• [Your objective]
In the listing below, print exactly the lines between the line holding "nm 6.1 μm²/μm³" and the line holding "nm 6.5 μm²/μm³", inclusive, and no more.

• [Records]
____________________
* Sr$_{6}$PdPt (R$\bar{3}$): r2SCAN σ$_{abs}$/V for a small spherical nanoparticle in water at λ = 400–700 nm 55 μm²/μm³, σ$_{abs}$/V for a small spherical nanoparticle in water at λ = 700–1350 nm 7.6 μm²/μm³
* PtAgSn$_{2}$ (P$\bar{3}$m1): r2SCAN σ$_{abs}$/V for a small spherical nanoparticle in water at λ = 400–700 nm 18 μm²/μm³, σ$_{abs}$/V for a small spherical nanoparticle in water at λ = 700–1350 nm 3.8 μm²/μm³
* AsTe (P$\bar{3}$m1): r2SCAN+rVV10 σ$_{abs}$/V for a small spherical nanoparticle in water at λ = 400–700 nm 5.5 μm²/μm³, σ$_{abs}$/V for a small spherical nanoparticle in water at λ = 700–1350 nm 1.5 μm²/μm³
* Pd$_{7}$ZnBi$_{2}$As$_{2}$ (C2/m): r2SCAN σ$_{abs}$/V for a small spherical nanoparticle in water at λ = 400–700 nm 15 μm²/μm³, σ$_{abs}$/V for a small spherical nanoparticle in water at λ = 700–1350 nm 3.2 μm²/μm³
* MgTi$_{2}$Sn (P4/mmm): r2SCAN σ$_{abs}$/V for a small spherical nanoparticle in water at λ = 400–700 nm 16 μm²/μm³, σ$_{abs}$/V for a small spherical nanoparticle in water at λ = 700–1350 nm 5.2 μm²/μm³
* Ba$_{5}$LaIn$_{6}$ (Immm): r2SCAN σ$_{abs}$/V for a small spherical nanoparticle in water at λ = 400–700 nm 28 μm²/μm³, σ$_{abs}$/V for a small spherical nanoparticle in water at λ = 700–1350 nm 6.1 μm²/μm³
* YbYAgS$_{3}$ (C2/m): r2SCAN σ$_{abs}$/V for a small spherical nanoparticle in water at λ = 400–700 nm 3.3 μm²/μm³, σ$_{abs}$/V for a small spherical nanoparticle in water at λ = 700–1350 nm 4.0 μm²/μm³
* MgHfPd$_{4}$Zn$_{2}$ (P4/mmm): r2SCAN σ$_{abs}$/V for a small spherical nanoparticle in water at λ = 400–700 nm 20 μm²/μm³, σ$_{abs}$/V for a small spherical nanoparticle in water at λ = 700–1350 nm 6.5 μm²/μm³
* Ca6Ga2N (Fm-3m): r2SCAN σ$_{abs}$/V for a small spherical nanoparticle in water at λ = 400–700 nm 21 μm²/μm³, σ$_{abs}$/V for a small spherical nanoparticle in water at λ = 700–1350 nm 10 μm²/μm³
* Y$_{6}$CTe$_{3}$S$_{2}$ (C2/m): r2SCAN σ$_{abs}$/V for a small spherical nanoparticle in water at λ = 400–700 nm 16 μm²/μm³, σ$_{abs}$/V for a small spherical nanoparticle in water at λ = 700–1350 nm 13 μm²/μm³
* Ca$_{2}$Ag$_{6}$Sn (C2/m): r2SCAN σ$_{abs}$/V for a small spherical nanoparticle in water at λ = 400–700 nm 25 μm²/μm³, σ$_{abs}$/V for a small spherical nanoparticle in water at λ = 700–1350 nm 3.8 μm²/μm³
* Sc3P2Se (I4/mmm): r2SCAN σ$_{abs}$/V for a small spherical nanoparticle in water at λ = 400–700 nm 12 μm²/μm³, σ$_{abs}$/V for a small spherical nanoparticle in water at λ = 700–1350 nm 13 μm²/μm³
____________________
• [Response to this exercise]
* Ba$_{5}$LaIn$_{6}$ (Immm): r2SCAN σ$_{abs}$/V for a small spherical nanoparticle in water at λ = 400–700 nm 28 μm²/μm³, σ$_{abs}$/V for a small spherical nanoparticle in water at λ = 700–1350 nm 6.1 μm²/μm³
* YbYAgS$_{3}$ (C2/m): r2SCAN σ$_{abs}$/V for a small spherical nanoparticle in water at λ = 400–700 nm 3.3 μm²/μm³, σ$_{abs}$/V for a small spherical nanoparticle in water at λ = 700–1350 nm 4.0 μm²/μm³
* MgHfPd$_{4}$Zn$_{2}$ (P4/mmm): r2SCAN σ$_{abs}$/V for a small spherical nanoparticle in water at λ = 400–700 nm 20 μm²/μm³, σ$_{abs}$/V for a small spherical nanoparticle in water at λ = 700–1350 nm 6.5 μm²/μm³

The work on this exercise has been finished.